TASK INSTRUCTIONS —
Copy exactly the lines of the records below, and only those lines, beginning with the line that contains "Ta12 Ti1 Zr1;" and ending with the line that contains "As1 Cl1 Ti1;".

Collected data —
##########

Compound; Space group; experimental value; Functional; Remark; Result
ferroelectric LiNbO3; R3c; C44 60 GPa (single crystal), Poisson's ratio 0.25, longitudinal speed of sound 6.57 km/s (acoustic velocity for backward Brillouin scattering), transverse speed of sound 3600 m/s (single crystal, quasi-shear wave, about 5 deg from Z axis in Y-Z plane), Debye temperature 560 K (hexagonal, single crystal); PBEsol; -; "elastic constant C44 58.57 GPa; Poisson's ratio (Hill average) 0.260; longitudinal speed of sound in a polycrystal 6.556 km/s; transverse speed of sound in a polycrystal 3.736 km/s; elastic Debye temperature 564.2 K"
Al1 Cu2 Ni1; P3m1, #156; -; MACE-MPA-0 (machine-learned potential); -; "elastic constant C44 56.32 GPa; Poisson's ratio (Hill average) 0.329; longitudinal speed of sound in a polycrystal 5.351 km/s; transverse speed of sound in a polycrystal 2.704 km/s; elastic Debye temperature 390.6 K"
Ni2 Si1 Te1 Y2; R3m, #160; -; PET-OMat-S+D3(BJ) (machine-learned potential); -; "elastic constant C44 68.78 GPa; Poisson's ratio (Hill average) 0.269; longitudinal speed of sound in a polycrystal 5.179 km/s; transverse speed of sound in a polycrystal 2.913 km/s; elastic Debye temperature 359.7 K"
Ag1 Au3 Ir1 Pt1; P4mm, #99; -; PET-MAD-S 1.6 (machine-learned potential); -; "elastic constant C44 25.32 GPa; highest zone-centre vibration of the computed cell 178.9 cm⁻¹; energy of mixing from PtAg2Au3 and PtIr2Au3 in the P4mm structure 76.01 meV/atom"
Hf1 N2 Zr1; P6̄m2, #187; -; PET-OMat-S (machine-learned potential); -; "elastic constant C44 113.6 GPa; Poisson's ratio (Hill average) 0.253; longitudinal speed of sound in a polycrystal 6.406 km/s; transverse speed of sound in a polycrystal 3.686 km/s; elastic Debye temperature 533.2 K"
C2 Si1 Ta1; P6₃mc, #186; -; SevenNet-l3i5 (machine-learned potential); -; "elastic constant C44 43.55 GPa; Poisson's ratio (Hill average) 0.337; longitudinal speed of sound in a polycrystal 5.920 km/s; transverse speed of sound in a polycrystal 2.937 km/s; elastic Debye temperature 423.4 K"
Ta12 Ti1 Zr1; R3̄, #148; -; EAM (force field); -; "elastic constant C44 55.70 GPa; highest zone-centre vibration of the computed cell 277.4 cm⁻¹; energy of mixing from TiTa6 and ZrTa6 in the R-3 structure -7.652 meV/atom"
C2 Sc1 Ti1; R3̄m, #166; -; PET-OMat-S (machine-learned potential); -; elastic constant C44 124.0 GPa
In2 P1 Sb1; P3m1, #156; -; PBEsol; doubtful; "elastic constant C44 18.96 GPa; Poisson's ratio (Hill average) 0.305; longitudinal speed of sound in a polycrystal 3.921 km/s; transverse speed of sound in a polycrystal 2.078 km/s; elastic Debye temperature 223.0 K"
Hf5 N7 Zr2; R3̄m, #166; -; PET-OMAD-S (machine-learned potential); -; "elastic constant C44 197.1 GPa; Poisson's ratio (Hill average) 0.255"
C1 N1 Zr3; R3̄, #148; -; PET-OMat-S (machine-learned potential); -; elastic constant C44 97.51 GPa
AgInGe2O6; R-3; -; MACE-MPA-0 (machine-learned potential); -; elastic constant C44 0.79 GPa
phenacite-type Ge₃N₄; -; -; PET-OMat-S+D3(BJ) (machine-learned potential); -; elastic constant C44 60.71 GPa
As1 Cl1 Ti1; P3m1, #156; -; PET-MAD-S 1.6+D3(BJ) (machine-learned potential); -; elastic constant C44 17.26 GPa
Fe1 Mn1 Ni2; P4/mmm, #123; -; PBE; -; "elastic constant C44 108.7 GPa; largest spin moment on one atom 3.380 μB; Poisson's ratio (Hill average) 0.301; longitudinal speed of sound in a polycrystal 5.584 km/s; transverse speed of sound in a polycrystal 2.978 km/s; elastic Debye temperature 434.5 K"
As3 Ga2 In3 P2; R3m, #160; -; PBEsol; -; "elastic constant C44 29.76 GPa; Poisson's ratio (Hill average) 0.279; Vickers hardness (empirical estimate) 4.983 GPa; longitudinal speed of sound in a polycrystal 4.572 km/s; transverse speed of sound in a polycrystal 2.532 km/s; elastic Debye temperature 287.8 K"
Ru2 Ta1 Ti1; P4/mmm, #123; -; PET-MAD-S 1.6 (machine-learned potential); -; elastic constant C44 85.29 GPa
Al4 Cu1 Pt3; R3, #146; -; PET-OMAD-S (machine-learned potential); -; "elastic constant C44 58.73 GPa; Poisson's ratio (Hill average) 0.337"
Ga3BP4; R3m; -; PET-OMAD-S (machine-learned potential); -; elastic constant C44 48.58 GPa
Mg1 O6 Si2 Zn1; R3, #146; -; MACE-MPA-0 (machine-learned potential); -; "elastic constant C44 55.91 GPa; Poisson's ratio (Hill average) 0.285; longitudinal speed of sound in a polycrystal 8.252 km/s; transverse speed of sound in a polycrystal 4.524 km/s; elastic Debye temperature 717.1 K"
BiSbSe3; R3m; -; MACE-MPA-0+D3(BJ) (machine-learned potential); -; "elastic constant C44 18.86 GPa; Poisson's ratio (Hill average) 0.302"
Fe3Co4; I4mm; -; MACE-MPA-0 (machine-learned potential); -; "elastic constant C44 143.7 GPa; Poisson's ratio (Hill average) 0.306"
Pt4 Ru1; I4/mmm, #139; -; PET-MAD-S 1.6 (machine-learned potential); -; elastic constant C44 67.33 GPa
C4 Mo1 Si3; P3m1, #156; -; PET-OMat-S (machine-learned potential); -; "elastic constant C44 82.31 GPa; Poisson's ratio (Hill average) 0.266; longitudinal speed of sound in a polycrystal 9.114 km/s; transverse speed of sound in a polycrystal 5.142 km/s; elastic Debye temperature 764.5 K"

##########

EXPECTED ANSWER —
Ta12 Ti1 Zr1; R3̄, #148; -; EAM (force field); -; "elastic constant C44 55.70 GPa; highest zone-centre vibration of the computed cell 277.4 cm⁻¹; energy of mixing from TiTa6 and ZrTa6 in the R-3 structure -7.652 meV/atom"
C2 Sc1 Ti1; R3̄m, #166; -; PET-OMat-S (machine-learned potential); -; elastic constant C44 124.0 GPa
In2 P1 Sb1; P3m1, #156; -; PBEsol; doubtful; "elastic constant C44 18.96 GPa; Poisson's ratio (Hill average) 0.305; longitudinal speed of sound in a polycrystal 3.921 km/s; transverse speed of sound in a polycrystal 2.078 km/s; elastic Debye temperature 223.0 K"
Hf5 N7 Zr2; R3̄m, #166; -; PET-OMAD-S (machine-learned potential); -; "elastic constant C44 197.1 GPa; Poisson's ratio (Hill average) 0.255"
C1 N1 Zr3; R3̄, #148; -; PET-OMat-S (machine-learned potential); -; elastic constant C44 97.51 GPa
AgInGe2O6; R-3; -; MACE-MPA-0 (machine-learned potential); -; elastic constant C44 0.79 GPa
phenacite-type Ge₃N₄; -; -; PET-OMat-S+D3(BJ) (machine-learned potential); -; elastic constant C44 60.71 GPa
As1 Cl1 Ti1; P3m1, #156; -; PET-MAD-S 1.6+D3(BJ) (machine-learned potential); -; elastic constant C44 17.26 GPa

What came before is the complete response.